To do:
A line qualifies if it holds the string "enthalpy". Copy every qualifying line from the records.

Material provided:
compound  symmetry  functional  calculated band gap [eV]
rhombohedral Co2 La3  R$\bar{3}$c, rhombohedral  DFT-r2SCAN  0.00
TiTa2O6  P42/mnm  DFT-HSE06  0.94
* * *
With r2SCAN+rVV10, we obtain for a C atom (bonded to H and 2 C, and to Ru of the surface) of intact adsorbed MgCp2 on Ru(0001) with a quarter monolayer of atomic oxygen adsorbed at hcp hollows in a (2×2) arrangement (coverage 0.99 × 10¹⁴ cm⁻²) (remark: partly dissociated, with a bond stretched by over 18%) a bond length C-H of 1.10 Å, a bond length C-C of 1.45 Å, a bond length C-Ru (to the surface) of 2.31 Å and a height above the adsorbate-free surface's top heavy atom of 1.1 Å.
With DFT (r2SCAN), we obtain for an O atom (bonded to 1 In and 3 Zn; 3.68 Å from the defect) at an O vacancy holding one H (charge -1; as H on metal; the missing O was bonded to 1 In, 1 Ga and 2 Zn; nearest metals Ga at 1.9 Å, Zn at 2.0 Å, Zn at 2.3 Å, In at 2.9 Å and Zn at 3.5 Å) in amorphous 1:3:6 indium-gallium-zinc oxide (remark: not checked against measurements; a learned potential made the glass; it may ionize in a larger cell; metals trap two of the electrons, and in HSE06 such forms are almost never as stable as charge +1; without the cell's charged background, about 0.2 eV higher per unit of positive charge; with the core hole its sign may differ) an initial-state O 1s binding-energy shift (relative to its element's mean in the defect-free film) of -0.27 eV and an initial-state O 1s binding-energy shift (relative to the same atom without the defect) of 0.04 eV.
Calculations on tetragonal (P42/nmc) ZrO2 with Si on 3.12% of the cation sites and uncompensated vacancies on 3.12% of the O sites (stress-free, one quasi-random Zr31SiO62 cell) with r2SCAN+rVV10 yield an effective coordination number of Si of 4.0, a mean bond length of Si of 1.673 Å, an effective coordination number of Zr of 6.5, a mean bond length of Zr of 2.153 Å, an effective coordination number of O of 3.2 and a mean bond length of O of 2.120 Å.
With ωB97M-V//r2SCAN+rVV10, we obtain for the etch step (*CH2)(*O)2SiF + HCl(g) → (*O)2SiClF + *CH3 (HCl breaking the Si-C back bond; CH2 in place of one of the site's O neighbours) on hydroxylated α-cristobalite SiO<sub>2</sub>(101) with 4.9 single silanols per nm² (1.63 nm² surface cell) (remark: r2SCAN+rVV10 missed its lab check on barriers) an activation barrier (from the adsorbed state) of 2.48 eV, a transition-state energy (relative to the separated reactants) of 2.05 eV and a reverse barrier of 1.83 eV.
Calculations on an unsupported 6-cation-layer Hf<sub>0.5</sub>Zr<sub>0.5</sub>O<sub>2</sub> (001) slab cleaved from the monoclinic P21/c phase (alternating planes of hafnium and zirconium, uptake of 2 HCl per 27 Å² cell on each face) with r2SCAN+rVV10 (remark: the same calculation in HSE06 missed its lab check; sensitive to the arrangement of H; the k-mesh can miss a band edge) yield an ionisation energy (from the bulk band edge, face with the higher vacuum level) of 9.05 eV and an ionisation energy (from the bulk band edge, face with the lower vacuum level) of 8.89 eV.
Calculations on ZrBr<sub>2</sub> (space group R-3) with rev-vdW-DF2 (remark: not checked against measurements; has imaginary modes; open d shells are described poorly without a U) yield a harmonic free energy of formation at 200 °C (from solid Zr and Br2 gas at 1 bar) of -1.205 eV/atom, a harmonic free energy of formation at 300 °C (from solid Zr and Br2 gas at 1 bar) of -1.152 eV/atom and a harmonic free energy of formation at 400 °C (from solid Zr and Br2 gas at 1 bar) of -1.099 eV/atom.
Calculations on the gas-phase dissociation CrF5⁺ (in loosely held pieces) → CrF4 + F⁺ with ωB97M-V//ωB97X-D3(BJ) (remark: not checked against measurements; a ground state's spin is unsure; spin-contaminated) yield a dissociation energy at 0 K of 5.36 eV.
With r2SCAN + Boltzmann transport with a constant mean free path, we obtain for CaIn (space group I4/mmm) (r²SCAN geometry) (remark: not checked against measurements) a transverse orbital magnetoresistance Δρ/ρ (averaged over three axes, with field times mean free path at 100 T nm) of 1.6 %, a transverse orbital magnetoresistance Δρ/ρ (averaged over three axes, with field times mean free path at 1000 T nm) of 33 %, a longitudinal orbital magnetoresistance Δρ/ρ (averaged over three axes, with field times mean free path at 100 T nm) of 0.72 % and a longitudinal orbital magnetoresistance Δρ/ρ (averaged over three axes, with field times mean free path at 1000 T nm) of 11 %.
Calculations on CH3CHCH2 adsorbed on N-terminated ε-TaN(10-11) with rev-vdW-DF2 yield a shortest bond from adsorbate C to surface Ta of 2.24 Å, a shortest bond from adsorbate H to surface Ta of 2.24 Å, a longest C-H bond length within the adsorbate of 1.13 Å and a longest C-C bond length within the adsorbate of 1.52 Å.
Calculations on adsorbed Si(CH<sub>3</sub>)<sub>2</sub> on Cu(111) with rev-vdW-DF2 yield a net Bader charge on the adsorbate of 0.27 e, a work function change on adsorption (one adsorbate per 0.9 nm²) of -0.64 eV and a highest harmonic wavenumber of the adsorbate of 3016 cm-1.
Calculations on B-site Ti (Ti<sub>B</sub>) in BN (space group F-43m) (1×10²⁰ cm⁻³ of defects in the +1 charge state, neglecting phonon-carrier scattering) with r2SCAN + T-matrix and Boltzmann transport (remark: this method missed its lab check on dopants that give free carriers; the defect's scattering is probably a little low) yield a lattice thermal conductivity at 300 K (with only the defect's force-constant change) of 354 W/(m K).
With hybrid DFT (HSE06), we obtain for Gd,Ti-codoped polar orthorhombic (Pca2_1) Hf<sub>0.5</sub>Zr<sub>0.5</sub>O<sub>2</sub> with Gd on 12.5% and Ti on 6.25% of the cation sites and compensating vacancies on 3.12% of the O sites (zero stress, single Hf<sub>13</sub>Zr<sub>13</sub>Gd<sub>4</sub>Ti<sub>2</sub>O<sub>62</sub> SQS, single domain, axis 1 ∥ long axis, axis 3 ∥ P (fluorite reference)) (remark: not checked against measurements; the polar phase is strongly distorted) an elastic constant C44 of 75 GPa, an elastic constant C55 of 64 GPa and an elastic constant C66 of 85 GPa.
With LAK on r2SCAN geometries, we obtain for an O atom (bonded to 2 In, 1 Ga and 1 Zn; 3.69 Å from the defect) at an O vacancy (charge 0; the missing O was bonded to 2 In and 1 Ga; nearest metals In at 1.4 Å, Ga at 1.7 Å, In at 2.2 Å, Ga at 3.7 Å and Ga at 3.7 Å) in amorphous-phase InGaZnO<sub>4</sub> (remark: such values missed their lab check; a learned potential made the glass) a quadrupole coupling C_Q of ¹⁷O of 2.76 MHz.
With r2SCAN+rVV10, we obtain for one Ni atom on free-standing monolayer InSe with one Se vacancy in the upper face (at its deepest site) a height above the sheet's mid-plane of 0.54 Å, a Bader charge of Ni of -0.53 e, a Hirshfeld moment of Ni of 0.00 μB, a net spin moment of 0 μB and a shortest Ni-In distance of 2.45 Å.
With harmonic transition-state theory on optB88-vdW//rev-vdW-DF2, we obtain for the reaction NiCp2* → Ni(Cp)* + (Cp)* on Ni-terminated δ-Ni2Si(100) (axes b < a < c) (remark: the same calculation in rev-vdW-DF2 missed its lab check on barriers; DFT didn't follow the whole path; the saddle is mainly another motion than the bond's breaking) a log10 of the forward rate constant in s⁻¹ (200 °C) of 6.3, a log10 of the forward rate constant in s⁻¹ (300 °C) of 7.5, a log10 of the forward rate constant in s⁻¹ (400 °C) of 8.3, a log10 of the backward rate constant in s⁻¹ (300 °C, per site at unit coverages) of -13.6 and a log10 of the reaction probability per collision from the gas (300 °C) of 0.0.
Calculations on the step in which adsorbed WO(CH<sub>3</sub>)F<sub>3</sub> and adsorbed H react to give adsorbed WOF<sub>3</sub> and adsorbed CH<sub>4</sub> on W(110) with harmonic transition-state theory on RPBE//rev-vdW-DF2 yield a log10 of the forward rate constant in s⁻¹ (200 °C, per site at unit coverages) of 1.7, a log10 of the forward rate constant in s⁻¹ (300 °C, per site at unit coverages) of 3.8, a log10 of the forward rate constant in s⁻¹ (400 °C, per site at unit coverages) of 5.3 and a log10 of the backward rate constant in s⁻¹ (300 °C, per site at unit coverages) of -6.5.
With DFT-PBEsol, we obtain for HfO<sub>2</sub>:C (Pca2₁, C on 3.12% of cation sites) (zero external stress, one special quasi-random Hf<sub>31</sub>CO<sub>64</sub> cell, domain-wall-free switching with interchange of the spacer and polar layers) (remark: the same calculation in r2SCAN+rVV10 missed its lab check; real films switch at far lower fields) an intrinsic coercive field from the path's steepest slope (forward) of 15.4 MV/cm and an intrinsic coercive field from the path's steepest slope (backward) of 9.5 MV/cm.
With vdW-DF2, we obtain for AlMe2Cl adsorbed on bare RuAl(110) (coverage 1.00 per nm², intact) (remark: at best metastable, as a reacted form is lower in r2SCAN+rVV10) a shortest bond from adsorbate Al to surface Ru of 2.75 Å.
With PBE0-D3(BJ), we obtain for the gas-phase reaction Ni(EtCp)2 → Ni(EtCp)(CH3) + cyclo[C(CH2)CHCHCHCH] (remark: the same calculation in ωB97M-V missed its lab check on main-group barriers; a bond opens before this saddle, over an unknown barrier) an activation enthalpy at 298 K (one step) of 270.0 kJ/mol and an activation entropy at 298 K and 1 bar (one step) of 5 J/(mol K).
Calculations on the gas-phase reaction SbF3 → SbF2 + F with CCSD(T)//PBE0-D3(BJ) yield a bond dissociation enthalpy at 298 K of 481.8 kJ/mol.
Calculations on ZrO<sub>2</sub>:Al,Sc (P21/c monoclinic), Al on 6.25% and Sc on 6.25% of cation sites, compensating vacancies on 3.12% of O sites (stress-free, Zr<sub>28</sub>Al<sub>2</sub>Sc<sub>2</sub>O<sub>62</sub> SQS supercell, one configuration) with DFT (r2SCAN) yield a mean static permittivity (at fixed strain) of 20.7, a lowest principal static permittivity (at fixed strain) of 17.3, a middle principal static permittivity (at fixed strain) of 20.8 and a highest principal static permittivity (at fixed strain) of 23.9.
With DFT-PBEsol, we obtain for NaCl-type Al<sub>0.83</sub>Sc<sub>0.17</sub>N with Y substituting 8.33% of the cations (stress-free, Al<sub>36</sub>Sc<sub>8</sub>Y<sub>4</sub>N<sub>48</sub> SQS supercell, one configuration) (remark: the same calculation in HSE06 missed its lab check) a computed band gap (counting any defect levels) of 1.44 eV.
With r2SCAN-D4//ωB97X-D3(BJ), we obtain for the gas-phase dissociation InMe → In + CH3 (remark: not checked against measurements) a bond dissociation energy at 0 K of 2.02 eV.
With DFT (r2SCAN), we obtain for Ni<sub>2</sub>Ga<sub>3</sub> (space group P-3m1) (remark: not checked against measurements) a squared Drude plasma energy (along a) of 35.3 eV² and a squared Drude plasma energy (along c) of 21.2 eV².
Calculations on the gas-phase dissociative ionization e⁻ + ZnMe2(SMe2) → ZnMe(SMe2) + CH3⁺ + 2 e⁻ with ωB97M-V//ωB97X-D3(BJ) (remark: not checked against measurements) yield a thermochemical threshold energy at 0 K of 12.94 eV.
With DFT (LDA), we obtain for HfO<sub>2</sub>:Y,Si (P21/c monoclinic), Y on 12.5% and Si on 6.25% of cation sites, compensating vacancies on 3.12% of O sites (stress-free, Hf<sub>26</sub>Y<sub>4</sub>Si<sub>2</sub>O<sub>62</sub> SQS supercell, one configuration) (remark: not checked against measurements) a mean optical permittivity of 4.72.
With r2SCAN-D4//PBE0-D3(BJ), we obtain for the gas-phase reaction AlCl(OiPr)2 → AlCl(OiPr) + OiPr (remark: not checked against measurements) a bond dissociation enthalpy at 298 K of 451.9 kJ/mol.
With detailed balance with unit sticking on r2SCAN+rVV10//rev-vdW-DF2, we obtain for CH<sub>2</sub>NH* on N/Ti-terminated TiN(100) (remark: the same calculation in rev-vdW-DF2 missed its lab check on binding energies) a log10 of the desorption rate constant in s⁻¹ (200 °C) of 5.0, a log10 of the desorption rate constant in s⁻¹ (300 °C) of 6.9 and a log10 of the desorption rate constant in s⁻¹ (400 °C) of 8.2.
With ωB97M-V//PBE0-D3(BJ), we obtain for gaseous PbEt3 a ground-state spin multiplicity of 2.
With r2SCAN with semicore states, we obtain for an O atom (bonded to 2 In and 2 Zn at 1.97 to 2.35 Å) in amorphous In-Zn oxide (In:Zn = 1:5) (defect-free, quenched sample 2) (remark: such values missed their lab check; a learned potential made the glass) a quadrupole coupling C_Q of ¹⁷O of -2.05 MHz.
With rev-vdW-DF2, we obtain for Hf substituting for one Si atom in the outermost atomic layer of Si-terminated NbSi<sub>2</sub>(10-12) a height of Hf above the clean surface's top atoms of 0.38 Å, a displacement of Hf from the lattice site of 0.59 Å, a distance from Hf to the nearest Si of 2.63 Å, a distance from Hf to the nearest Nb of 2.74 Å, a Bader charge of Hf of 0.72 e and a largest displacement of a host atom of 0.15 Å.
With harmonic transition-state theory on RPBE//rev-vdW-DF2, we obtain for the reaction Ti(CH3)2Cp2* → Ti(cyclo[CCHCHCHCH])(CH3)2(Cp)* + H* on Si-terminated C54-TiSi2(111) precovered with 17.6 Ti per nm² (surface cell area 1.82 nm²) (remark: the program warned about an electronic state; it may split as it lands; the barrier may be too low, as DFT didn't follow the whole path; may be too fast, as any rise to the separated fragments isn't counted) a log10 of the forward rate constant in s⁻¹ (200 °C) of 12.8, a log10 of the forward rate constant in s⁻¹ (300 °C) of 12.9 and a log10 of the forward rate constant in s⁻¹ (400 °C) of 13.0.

Answer to the problem:
With PBE0-D3(BJ), we obtain for the gas-phase reaction Ni(EtCp)2 → Ni(EtCp)(CH3) + cyclo[C(CH2)CHCHCHCH] (remark: the same calculation in ωB97M-V missed its lab check on main-group barriers; a bond opens before this saddle, over an unknown barrier) an activation enthalpy at 298 K (one step) of 270.0 kJ/mol and an activation entropy at 298 K and 1 bar (one step) of 5 J/(mol K).
Calculations on the gas-phase reaction SbF3 → SbF2 + F with CCSD(T)//PBE0-D3(BJ) yield a bond dissociation enthalpy at 298 K of 481.8 kJ/mol.
With r2SCAN-D4//PBE0-D3(BJ), we obtain for the gas-phase reaction AlCl(OiPr)2 → AlCl(OiPr) + OiPr (remark: not checked against measurements) a bond dissociation enthalpy at 298 K of 451.9 kJ/mol.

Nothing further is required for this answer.